WHAT THIS TASK INVOLVES :: Return exactly those lines of the material below that fall between the line holding "When MoO₃·H₂O (P2₁)" and the line holding "2.466 angstrom |", inclusive.

━━ SUPPLIED DATA

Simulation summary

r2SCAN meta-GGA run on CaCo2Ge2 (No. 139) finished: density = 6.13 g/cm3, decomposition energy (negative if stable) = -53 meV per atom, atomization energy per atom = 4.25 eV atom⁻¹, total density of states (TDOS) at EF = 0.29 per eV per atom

━━━━
━━ SUPPLIED DATA

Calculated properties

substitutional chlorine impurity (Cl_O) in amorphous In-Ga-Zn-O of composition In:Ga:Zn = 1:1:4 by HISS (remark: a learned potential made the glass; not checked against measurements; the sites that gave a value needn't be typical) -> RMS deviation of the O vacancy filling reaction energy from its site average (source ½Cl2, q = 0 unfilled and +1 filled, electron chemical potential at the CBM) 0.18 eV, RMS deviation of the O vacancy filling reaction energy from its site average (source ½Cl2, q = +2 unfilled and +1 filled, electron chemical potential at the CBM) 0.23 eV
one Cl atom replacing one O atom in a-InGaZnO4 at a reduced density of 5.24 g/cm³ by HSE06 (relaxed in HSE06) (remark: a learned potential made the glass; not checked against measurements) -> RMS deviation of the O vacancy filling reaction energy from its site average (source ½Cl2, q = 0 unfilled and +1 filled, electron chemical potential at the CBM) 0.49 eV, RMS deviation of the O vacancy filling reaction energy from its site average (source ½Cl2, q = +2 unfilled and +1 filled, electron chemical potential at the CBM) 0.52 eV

━━━━
━━ SUPPLIED DATA

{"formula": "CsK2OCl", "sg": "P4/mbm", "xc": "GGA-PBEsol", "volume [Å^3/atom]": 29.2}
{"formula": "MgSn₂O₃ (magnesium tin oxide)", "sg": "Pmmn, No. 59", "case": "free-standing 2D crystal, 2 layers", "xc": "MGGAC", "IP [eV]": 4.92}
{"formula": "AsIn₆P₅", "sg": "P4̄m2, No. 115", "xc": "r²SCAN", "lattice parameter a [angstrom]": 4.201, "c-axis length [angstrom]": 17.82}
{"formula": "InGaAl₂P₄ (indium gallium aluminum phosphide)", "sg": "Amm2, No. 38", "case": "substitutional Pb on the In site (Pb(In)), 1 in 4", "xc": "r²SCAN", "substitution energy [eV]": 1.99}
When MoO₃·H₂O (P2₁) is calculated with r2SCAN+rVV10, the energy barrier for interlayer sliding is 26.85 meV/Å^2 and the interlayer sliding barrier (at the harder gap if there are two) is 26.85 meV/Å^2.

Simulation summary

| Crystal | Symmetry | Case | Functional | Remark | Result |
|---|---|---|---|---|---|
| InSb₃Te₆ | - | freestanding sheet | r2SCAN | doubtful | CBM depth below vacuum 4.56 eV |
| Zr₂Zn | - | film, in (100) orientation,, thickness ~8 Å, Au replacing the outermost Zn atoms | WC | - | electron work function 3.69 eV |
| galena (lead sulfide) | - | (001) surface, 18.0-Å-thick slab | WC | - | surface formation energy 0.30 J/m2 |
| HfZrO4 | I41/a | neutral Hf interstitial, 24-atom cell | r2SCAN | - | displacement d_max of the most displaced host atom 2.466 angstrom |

━━━━

ANSWER TO THIS EXERCISE ::
When MoO₃·H₂O (P2₁) is calculated with r2SCAN+rVV10, the energy barrier for interlayer sliding is 26.85 meV/Å^2 and the interlayer sliding barrier (at the harder gap if there are two) is 26.85 meV/Å^2.

Simulation summary

| Crystal | Symmetry | Case | Functional | Remark | Result |
|---|---|---|---|---|---|
| InSb₃Te₆ | - | freestanding sheet | r2SCAN | doubtful | CBM depth below vacuum 4.56 eV |
| Zr₂Zn | - | film, in (100) orientation,, thickness ~8 Å, Au replacing the outermost Zn atoms | WC | - | electron work function 3.69 eV |
| galena (lead sulfide) | - | (001) surface, 18.0-Å-thick slab | WC | - | surface formation energy 0.30 J/m2 |
| HfZrO4 | I41/a | neutral Hf interstitial, 24-atom cell | r2SCAN | - | displacement d_max of the most displaced host atom 2.466 angstrom |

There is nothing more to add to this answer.